▶ Exercise details
Word for word, transcribe the data below from the line with "effective hole mass parallel to b: 0.96 m0" to the line with "nm: 15 μm²/μm³", keeping both of those lines.

.....

Crystal	Case	Theory	Remark	¹¹⁵In nuclear quadrupole coupling constant (C_Q) [MHz]	Quadrupole asymmetry parameter η
a-InGaZnO4 (cooling rate 270 K/ps)	In atom (bonded to 5 O at 2.07 to 2.23 Å), quenched sample no. 4, free of defects	r2SCAN meta-GGA	such values missed their lab check, which had only other elements; a learned potential made the glass; the sign means little, as η is near 1	-116	0.92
DFT results

When SbF3 (Swarts reagent) [Ama2, #40] is calculated with HSE06+D3, the calculated minimum direct band gap is 6.101 eV.

We ran B1WC on Al2In2PAs3 [R3m, #160] and found that its calculated minimum direct band gap is 1.646 eV.

We ran r²SCANh on Al2GaBN4 [I-42m, #121] (-2% biaxial strain in the (001) plane) and found that its calculated minimum direct band gap is 4.502 eV.

When Zn3SnSe4 [R3m, #160] is calculated with HSE06, the calculated minimum direct band gap is 1.485 eV.

When MgVAsO2F8 [Cm] is calculated with rVV10, the calculated minimum direct band gap is 2.190 eV.

When BiIn4Sb3 [P-43m, #215] (+0.8% uniaxial strain along [001]) is calculated with CAM-B3LYP, the calculated minimum direct band gap is 1.651 eV, the total energy per atom referenced to zero strain is 0.448 meV atom⁻¹ and the uniaxial tensile stress (negative in compression) is 0.446 GPa.

When BaN6 (barium diazide) [Fddd, #70] is calculated with r2SCAN, the calculated minimum direct band gap is 4.226 eV.

We ran evGW0@PBEsol on CaS (calcium monosulfide) [R3m, #160] and found that its calculated minimum direct band gap is 5.155 eV. Experimentally, CaS (phase not stated) has a smallest direct gap of 5.34 eV (2 K, at X).

We ran HSE06 on HgLiKS2 [I-4m2, #119] and found that its calculated minimum direct band gap is 2.014 eV.

We ran r²SCAN+D3(BJ) on Al5PAsSb3 [Imm2, #44] (at 3 GPa) and found that its calculated minimum direct band gap is 1.179 eV.

When OsSi4P4 [P1, #1] is calculated with r2SCAN, the calculated minimum direct band gap is 2.079 eV.

When BiGa2Rh4V4Sb [I-4, #82] is calculated with HSE06, the calculated minimum direct band gap is 1.164 eV.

DFT results

## Mo2O2(PO4)(P2O7) in No. 9
r2SCAN+U results
electron density-of-states effective mass: 13 m0
conduction band effective density of states Nc at 300 K: 1.1e+21 cm^-3
spacing of the two lowest conduction bands in the spin channel of the CBM: 0.00 eV
spin splitting between the conduction band edges: 0.07 eV
effective mass of a hole (m*h): 15 m0
valence band DOS mass: 7.7 m0

## CuNi2(SeO3)2Cl2 in No. 12
r2SCAN+U+rVV10 results
effective hole mass parallel to b: 0.96 m0
c-axis hole effective mass: 3.9 m0

## BiOAt in No. 129
r2SCAN+rVV10 results
in-plane electron effective mass m*ab: 0.15 m0
electron effective mass along the c axis: 3.1 m0

## CaNiGe3 in No. 65
r2SCAN results
ΔEf: -0.46 eV atom⁻¹

## Sr4SiP4 in No. 137
r2SCAN+rVV10 results
bulk elastic modulus: 53 GPa

## Cs4AgAu3 in Pmm2
r2SCAN results
volume-normalised absorption cross-section of a small spherical particle in water over 400–700 nm: 15 μm²/μm³
volume-normalised absorption cross-section of a small spherical particle in water over 700–1350 nm: 4.7 μm²/μm³

## PdSn in No. 62
r2SCAN results
elastic stiffness C11: 155 GPa
elastic stiffness C12: 115 GPa
elastic stiffness C13: 88.0 GPa
elastic stiffness C22: 141 GPa
elastic stiffness C23: 86.8 GPa
elastic stiffness C33: 119 GPa

## FrAl2F7 in No. 10
r2SCAN shifted to the HSE06 gap + spin-orbit coupling results
static refractive index n(0): 1.43
high-frequency relative permittivity: 2.04
index of refraction n for 589 nm light: 1.43
static electronic birefringence: 0.022
birefringence Δn at 589 nm: 0.023
Abbe number Vd: 100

.....

▶ Answer
effective hole mass parallel to b: 0.96 m0
c-axis hole effective mass: 3.9 m0

## BiOAt in No. 129
r2SCAN+rVV10 results
in-plane electron effective mass m*ab: 0.15 m0
electron effective mass along the c axis: 3.1 m0

## CaNiGe3 in No. 65
r2SCAN results
ΔEf: -0.46 eV atom⁻¹

## Sr4SiP4 in No. 137
r2SCAN+rVV10 results
bulk elastic modulus: 53 GPa

## Cs4AgAu3 in Pmm2
r2SCAN results
volume-normalised absorption cross-section of a small spherical particle in water over 400–700 nm: 15 μm²/μm³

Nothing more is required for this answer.